DIRECTIONS: Copy the listing below in full, exactly as given.

(THE DATA)

Computed values

vdW-DF3-opt2 predicts that Ca4Al6WO16 in I-43m has a formation enthalpy of -3.1 eV/atom.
DFT results

Cu2CdGeTeS3 in Cm, interstitial H, in the growth that favours it most / r2SCAN with HSE06 band edges / formation energy with Fermi level in mid gap 1.53 eV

First-principles data

| crystal | space group | theory | net magnetic moment [μB per atom] |
|---|---|---|---|
| hexagonal Y6RuBi2 | No. 189 | r2SCAN+rVV10 | 0.31 |
| tetragonal Gd5Sn3O | No. 140 | r2SCAN | 4.22 |
| BaAg2NiF6 | P21/c | r2SCAN+U | 0.20 |
| tetragonal Ta5W4Cr | No. 123 | r2SCAN | 0.08 |
| hexagonal TaNb4S8 | No. 194 | r2SCAN | 0.08 |
| gamma-Cu2V2O7 | - | r2SCAN | 0.00 |
| KCuPuBr6 | C2/c | r2SCAN+U+rVV10 | 0.44 |
| monoclinic Cu4OF5 | No. 13 | r2SCAN+U | 0.00 |
| hexagonal YCo6P4 | No. 187 | r2SCAN | 0.00 |
| orthorhombic Nb3Rh2Ir3 | No. 71 | r2SCAN | 0.00 |
| hexagonal Mg2RuGa3 | No. 194 | r2SCAN | 0.08 |
| hexagonal TiCrAlC | No. 186 | r2SCAN | 0.00 |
Simulation summary

6H-CdI2 [P-3m1], sheet, 1 layer
functional: PET-OMat-S+D3(BJ) (machine-learned potential)
formation energy: -0.80 eV/atom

(End THE DATA)

RESULT OF THE EXERCISE:
Computed values

vdW-DF3-opt2 predicts that Ca4Al6WO16 in I-43m has a formation enthalpy of -3.1 eV/atom.
DFT results

Cu2CdGeTeS3 in Cm, interstitial H, in the growth that favours it most / r2SCAN with HSE06 band edges / formation energy with Fermi level in mid gap 1.53 eV

First-principles data

| crystal | space group | theory | net magnetic moment [μB per atom] |
|---|---|---|---|
| hexagonal Y6RuBi2 | No. 189 | r2SCAN+rVV10 | 0.31 |
| tetragonal Gd5Sn3O | No. 140 | r2SCAN | 4.22 |
| BaAg2NiF6 | P21/c | r2SCAN+U | 0.20 |
| tetragonal Ta5W4Cr | No. 123 | r2SCAN | 0.08 |
| hexagonal TaNb4S8 | No. 194 | r2SCAN | 0.08 |
| gamma-Cu2V2O7 | - | r2SCAN | 0.00 |
| KCuPuBr6 | C2/c | r2SCAN+U+rVV10 | 0.44 |
| monoclinic Cu4OF5 | No. 13 | r2SCAN+U | 0.00 |
| hexagonal YCo6P4 | No. 187 | r2SCAN | 0.00 |
| orthorhombic Nb3Rh2Ir3 | No. 71 | r2SCAN | 0.00 |
| hexagonal Mg2RuGa3 | No. 194 | r2SCAN | 0.08 |
| hexagonal TiCrAlC | No. 186 | r2SCAN | 0.00 |
Simulation summary

6H-CdI2 [P-3m1], sheet, 1 layer
functional: PET-OMat-S+D3(BJ) (machine-learned potential)
formation energy: -0.80 eV/atom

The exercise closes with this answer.